▶ TO DO: From the line with "Calculations on HoTa4Ag" to the line with "Output of a", retype every line exactly, including those two, and leave out the rest of the data below.

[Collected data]
---------------

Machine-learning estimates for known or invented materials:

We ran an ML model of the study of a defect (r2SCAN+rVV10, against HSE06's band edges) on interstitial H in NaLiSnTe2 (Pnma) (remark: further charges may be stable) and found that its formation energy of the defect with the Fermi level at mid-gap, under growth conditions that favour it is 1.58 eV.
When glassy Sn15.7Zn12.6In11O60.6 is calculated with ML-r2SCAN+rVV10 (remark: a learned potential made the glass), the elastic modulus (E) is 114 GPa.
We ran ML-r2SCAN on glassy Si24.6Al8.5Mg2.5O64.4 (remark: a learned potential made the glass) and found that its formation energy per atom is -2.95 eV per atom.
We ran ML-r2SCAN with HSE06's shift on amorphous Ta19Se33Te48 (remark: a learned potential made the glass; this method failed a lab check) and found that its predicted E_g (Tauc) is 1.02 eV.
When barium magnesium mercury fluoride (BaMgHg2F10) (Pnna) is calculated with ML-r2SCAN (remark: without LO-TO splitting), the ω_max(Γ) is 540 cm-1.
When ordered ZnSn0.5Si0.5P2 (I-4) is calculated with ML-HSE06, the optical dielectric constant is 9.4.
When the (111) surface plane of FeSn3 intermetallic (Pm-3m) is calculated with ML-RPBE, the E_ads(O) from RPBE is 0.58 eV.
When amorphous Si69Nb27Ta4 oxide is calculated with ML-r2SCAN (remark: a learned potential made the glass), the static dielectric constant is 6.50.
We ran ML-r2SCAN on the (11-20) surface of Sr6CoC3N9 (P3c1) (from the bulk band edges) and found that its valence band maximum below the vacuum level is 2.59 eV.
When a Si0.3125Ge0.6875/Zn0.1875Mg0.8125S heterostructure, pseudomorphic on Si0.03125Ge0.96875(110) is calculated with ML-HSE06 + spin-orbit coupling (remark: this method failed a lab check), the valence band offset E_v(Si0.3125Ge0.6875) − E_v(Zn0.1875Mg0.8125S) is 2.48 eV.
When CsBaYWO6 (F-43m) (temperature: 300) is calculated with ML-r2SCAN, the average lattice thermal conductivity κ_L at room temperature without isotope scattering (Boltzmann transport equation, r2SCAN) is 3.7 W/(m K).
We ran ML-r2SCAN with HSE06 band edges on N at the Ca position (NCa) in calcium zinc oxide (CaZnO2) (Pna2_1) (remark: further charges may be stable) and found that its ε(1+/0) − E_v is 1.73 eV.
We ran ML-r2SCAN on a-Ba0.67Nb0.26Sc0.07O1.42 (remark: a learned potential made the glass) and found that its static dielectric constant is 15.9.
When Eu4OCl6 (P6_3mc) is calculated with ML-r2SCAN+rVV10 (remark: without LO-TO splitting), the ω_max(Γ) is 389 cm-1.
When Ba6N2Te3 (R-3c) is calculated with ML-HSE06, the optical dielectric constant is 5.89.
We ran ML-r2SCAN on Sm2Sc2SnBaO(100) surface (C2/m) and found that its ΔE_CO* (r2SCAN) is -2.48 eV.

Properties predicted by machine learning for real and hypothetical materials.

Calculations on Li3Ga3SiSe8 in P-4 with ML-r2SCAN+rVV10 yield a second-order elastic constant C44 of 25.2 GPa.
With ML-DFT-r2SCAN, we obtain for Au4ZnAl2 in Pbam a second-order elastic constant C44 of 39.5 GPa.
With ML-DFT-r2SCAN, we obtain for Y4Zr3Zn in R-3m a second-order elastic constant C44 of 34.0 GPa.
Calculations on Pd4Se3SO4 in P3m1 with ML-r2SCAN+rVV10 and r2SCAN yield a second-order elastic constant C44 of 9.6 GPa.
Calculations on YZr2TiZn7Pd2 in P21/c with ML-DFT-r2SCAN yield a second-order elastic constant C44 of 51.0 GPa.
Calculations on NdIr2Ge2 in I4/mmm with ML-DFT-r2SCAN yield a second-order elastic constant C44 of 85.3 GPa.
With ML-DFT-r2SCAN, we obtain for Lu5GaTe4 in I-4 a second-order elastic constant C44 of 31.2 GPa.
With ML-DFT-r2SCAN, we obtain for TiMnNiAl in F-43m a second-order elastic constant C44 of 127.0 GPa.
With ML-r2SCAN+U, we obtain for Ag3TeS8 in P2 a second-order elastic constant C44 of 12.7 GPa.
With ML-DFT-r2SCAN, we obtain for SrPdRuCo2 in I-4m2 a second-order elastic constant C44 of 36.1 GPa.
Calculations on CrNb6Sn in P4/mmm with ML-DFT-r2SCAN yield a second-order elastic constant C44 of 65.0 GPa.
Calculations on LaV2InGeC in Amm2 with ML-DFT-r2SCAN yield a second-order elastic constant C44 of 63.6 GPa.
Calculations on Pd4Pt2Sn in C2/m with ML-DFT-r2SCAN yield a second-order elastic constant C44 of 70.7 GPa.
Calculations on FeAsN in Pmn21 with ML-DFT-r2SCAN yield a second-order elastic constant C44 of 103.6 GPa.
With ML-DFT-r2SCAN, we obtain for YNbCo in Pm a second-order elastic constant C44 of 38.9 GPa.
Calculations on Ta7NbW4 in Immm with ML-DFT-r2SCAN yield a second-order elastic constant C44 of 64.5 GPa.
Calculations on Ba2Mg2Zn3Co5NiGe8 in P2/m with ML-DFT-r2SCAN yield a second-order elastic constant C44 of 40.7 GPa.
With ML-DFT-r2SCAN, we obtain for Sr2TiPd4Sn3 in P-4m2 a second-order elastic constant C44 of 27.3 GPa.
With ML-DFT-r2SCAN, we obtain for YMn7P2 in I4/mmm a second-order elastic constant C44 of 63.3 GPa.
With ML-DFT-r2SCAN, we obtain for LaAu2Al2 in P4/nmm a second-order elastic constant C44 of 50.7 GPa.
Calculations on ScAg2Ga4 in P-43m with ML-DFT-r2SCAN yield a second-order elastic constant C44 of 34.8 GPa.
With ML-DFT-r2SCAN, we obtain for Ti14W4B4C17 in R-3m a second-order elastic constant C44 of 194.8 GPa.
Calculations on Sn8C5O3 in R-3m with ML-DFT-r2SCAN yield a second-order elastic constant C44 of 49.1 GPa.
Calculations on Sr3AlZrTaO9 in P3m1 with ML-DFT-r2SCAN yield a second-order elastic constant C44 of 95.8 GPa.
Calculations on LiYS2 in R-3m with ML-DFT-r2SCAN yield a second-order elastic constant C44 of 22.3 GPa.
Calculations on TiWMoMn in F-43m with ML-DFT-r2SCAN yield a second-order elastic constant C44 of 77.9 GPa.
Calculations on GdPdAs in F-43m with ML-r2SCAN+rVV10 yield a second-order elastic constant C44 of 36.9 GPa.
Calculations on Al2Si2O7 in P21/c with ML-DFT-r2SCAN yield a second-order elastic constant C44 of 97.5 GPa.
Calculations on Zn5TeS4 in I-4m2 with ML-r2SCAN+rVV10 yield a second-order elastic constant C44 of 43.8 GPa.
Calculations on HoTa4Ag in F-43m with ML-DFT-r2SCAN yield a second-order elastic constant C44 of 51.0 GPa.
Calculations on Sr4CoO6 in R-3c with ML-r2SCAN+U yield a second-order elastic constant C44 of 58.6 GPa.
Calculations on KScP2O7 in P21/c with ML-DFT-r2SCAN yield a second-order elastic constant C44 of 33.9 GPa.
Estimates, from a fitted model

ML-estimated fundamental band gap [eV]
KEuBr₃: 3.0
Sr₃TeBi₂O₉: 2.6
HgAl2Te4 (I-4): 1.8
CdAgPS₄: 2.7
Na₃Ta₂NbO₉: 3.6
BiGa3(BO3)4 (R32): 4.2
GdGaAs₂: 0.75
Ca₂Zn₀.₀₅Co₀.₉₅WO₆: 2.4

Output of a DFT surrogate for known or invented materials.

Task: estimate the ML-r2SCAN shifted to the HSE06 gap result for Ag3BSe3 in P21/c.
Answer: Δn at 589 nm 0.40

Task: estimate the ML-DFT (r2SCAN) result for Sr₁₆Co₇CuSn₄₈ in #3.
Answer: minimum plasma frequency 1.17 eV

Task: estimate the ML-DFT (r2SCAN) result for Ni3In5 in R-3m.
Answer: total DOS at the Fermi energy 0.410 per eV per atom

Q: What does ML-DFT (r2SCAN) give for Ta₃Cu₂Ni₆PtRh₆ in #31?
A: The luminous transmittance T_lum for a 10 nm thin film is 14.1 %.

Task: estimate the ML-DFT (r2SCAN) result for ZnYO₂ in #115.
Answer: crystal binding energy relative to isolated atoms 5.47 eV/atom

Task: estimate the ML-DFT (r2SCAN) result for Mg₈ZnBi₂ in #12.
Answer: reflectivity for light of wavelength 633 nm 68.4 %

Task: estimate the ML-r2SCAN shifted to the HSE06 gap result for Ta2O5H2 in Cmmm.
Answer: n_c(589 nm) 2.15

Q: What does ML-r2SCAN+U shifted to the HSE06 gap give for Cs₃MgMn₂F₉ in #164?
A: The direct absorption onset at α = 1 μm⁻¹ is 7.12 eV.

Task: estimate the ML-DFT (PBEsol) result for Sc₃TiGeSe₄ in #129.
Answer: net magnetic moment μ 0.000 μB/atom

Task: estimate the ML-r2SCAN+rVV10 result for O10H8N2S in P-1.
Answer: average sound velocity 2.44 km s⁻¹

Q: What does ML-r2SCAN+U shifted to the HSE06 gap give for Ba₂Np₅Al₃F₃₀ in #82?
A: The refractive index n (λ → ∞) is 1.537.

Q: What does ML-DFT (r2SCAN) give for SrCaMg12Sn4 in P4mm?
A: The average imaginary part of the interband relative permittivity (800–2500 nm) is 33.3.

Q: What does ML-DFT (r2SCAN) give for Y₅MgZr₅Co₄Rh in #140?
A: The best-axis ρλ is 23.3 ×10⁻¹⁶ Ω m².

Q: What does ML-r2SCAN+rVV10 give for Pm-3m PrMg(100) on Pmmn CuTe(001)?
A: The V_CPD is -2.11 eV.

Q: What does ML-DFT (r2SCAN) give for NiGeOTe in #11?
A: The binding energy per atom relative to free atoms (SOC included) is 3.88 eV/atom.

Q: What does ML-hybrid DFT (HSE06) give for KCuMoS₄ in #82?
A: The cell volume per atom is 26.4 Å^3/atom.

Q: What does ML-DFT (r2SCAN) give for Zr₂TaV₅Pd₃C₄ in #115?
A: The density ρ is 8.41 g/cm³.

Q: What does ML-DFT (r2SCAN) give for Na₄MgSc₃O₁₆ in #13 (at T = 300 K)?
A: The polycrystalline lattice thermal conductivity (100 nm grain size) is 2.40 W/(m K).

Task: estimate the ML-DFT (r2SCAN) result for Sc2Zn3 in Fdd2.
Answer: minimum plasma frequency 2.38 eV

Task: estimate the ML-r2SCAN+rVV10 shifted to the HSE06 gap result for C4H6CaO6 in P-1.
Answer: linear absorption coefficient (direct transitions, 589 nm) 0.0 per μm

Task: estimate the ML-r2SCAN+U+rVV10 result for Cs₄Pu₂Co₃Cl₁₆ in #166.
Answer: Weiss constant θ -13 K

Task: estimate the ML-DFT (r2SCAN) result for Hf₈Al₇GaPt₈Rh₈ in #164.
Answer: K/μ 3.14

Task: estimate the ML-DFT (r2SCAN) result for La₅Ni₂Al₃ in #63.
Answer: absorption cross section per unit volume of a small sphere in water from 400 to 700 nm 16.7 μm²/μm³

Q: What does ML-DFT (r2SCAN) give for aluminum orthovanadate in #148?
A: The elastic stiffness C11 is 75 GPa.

---------------

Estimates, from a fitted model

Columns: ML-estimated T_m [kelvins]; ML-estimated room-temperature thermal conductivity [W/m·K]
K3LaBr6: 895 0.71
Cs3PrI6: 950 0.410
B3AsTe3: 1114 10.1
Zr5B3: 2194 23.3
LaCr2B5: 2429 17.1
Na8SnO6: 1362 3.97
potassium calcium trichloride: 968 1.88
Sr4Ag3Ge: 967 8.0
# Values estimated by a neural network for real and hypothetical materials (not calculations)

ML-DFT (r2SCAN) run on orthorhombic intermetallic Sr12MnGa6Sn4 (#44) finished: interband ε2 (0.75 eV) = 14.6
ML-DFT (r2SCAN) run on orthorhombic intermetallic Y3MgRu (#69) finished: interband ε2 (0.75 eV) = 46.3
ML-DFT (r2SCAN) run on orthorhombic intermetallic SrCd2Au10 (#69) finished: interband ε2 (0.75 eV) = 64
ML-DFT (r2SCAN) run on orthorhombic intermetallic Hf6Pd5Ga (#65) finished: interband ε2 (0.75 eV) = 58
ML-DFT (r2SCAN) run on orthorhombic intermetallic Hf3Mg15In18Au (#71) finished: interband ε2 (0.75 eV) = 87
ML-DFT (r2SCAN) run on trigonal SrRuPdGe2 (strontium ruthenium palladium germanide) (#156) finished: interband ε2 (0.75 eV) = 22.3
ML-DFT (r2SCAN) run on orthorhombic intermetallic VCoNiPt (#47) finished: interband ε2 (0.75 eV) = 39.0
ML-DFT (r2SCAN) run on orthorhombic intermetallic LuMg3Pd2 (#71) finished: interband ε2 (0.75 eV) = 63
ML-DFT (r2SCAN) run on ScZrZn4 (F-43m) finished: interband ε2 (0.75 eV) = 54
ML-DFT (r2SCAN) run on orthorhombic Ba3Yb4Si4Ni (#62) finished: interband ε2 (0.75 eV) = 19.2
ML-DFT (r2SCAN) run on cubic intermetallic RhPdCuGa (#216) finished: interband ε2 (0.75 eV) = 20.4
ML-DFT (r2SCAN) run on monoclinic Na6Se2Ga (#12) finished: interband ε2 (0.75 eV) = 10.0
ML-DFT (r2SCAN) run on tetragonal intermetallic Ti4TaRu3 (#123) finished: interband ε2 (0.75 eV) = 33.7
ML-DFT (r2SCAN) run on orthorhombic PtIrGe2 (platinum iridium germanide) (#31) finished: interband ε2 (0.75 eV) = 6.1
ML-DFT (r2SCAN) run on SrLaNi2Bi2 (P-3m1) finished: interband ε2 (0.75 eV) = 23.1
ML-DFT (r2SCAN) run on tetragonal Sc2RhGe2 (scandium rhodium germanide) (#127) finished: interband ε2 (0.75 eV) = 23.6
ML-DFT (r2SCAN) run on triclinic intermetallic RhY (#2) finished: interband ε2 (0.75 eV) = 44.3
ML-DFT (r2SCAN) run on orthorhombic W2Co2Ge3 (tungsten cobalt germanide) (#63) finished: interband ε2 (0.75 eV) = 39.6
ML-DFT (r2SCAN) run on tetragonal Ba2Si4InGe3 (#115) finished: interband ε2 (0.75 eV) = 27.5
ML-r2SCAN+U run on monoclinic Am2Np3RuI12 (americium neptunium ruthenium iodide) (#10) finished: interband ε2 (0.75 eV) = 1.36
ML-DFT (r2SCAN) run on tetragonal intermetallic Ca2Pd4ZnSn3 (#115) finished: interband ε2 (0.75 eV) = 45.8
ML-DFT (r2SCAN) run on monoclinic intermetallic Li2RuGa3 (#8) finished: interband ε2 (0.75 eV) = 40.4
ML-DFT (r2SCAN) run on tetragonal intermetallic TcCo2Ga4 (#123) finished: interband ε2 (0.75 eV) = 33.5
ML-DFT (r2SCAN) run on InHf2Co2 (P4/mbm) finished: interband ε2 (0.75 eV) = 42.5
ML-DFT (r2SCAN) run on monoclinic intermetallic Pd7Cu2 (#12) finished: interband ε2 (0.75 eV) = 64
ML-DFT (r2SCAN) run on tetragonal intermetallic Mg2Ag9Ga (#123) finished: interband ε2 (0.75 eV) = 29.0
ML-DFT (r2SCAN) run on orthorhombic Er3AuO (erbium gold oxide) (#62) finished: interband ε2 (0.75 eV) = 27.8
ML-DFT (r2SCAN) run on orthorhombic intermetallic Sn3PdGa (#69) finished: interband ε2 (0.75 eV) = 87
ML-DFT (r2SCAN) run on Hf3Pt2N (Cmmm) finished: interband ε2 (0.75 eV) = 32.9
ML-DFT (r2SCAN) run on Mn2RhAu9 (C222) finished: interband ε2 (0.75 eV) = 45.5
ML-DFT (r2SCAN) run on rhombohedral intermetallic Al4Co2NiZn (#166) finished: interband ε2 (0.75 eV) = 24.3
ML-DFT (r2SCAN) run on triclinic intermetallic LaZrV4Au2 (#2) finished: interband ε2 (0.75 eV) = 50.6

---------------

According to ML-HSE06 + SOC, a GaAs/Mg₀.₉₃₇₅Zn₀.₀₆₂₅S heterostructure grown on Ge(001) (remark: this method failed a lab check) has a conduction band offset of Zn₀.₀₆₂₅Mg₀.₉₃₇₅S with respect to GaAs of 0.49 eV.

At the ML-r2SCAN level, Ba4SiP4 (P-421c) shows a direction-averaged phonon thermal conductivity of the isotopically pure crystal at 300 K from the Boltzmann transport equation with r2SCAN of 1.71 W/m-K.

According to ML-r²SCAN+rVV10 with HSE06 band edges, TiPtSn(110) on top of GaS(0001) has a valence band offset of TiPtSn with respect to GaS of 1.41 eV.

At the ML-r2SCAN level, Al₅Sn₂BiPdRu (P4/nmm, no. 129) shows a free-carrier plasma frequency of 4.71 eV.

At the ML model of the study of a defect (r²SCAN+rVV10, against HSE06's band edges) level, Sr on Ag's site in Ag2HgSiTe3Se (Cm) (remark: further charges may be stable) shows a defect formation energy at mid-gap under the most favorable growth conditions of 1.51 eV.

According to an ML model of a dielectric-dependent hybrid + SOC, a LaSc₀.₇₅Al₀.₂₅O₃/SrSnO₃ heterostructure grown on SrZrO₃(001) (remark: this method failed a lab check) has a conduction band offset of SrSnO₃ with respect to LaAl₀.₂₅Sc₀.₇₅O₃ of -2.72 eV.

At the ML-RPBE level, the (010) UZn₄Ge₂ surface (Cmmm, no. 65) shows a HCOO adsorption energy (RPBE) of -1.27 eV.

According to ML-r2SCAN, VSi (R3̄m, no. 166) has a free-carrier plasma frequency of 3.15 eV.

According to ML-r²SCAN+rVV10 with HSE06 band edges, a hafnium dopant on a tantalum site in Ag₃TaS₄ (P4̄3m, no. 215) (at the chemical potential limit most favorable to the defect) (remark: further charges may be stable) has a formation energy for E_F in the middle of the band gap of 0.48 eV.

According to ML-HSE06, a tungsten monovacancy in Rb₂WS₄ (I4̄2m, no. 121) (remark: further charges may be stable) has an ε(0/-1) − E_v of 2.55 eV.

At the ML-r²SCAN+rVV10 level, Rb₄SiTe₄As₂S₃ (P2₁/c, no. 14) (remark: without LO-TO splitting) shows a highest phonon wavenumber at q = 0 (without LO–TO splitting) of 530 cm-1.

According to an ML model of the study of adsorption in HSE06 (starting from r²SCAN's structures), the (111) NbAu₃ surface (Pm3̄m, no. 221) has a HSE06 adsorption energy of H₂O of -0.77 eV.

---------------

▶ RESULT FOR THIS TASK:
Calculations on HoTa4Ag in F-43m with ML-DFT-r2SCAN yield a second-order elastic constant C44 of 51.0 GPa.
Calculations on Sr4CoO6 in R-3c with ML-r2SCAN+U yield a second-order elastic constant C44 of 58.6 GPa.
Calculations on KScP2O7 in P21/c with ML-DFT-r2SCAN yield a second-order elastic constant C44 of 33.9 GPa.
Estimates, from a fitted model

ML-estimated fundamental band gap [eV]
KEuBr₃: 3.0
Sr₃TeBi₂O₉: 2.6
HgAl2Te4 (I-4): 1.8
CdAgPS₄: 2.7
Na₃Ta₂NbO₉: 3.6
BiGa3(BO3)4 (R32): 4.2
GdGaAs₂: 0.75
Ca₂Zn₀.₀₅Co₀.₉₅WO₆: 2.4

Output of a DFT surrogate for known or invented materials.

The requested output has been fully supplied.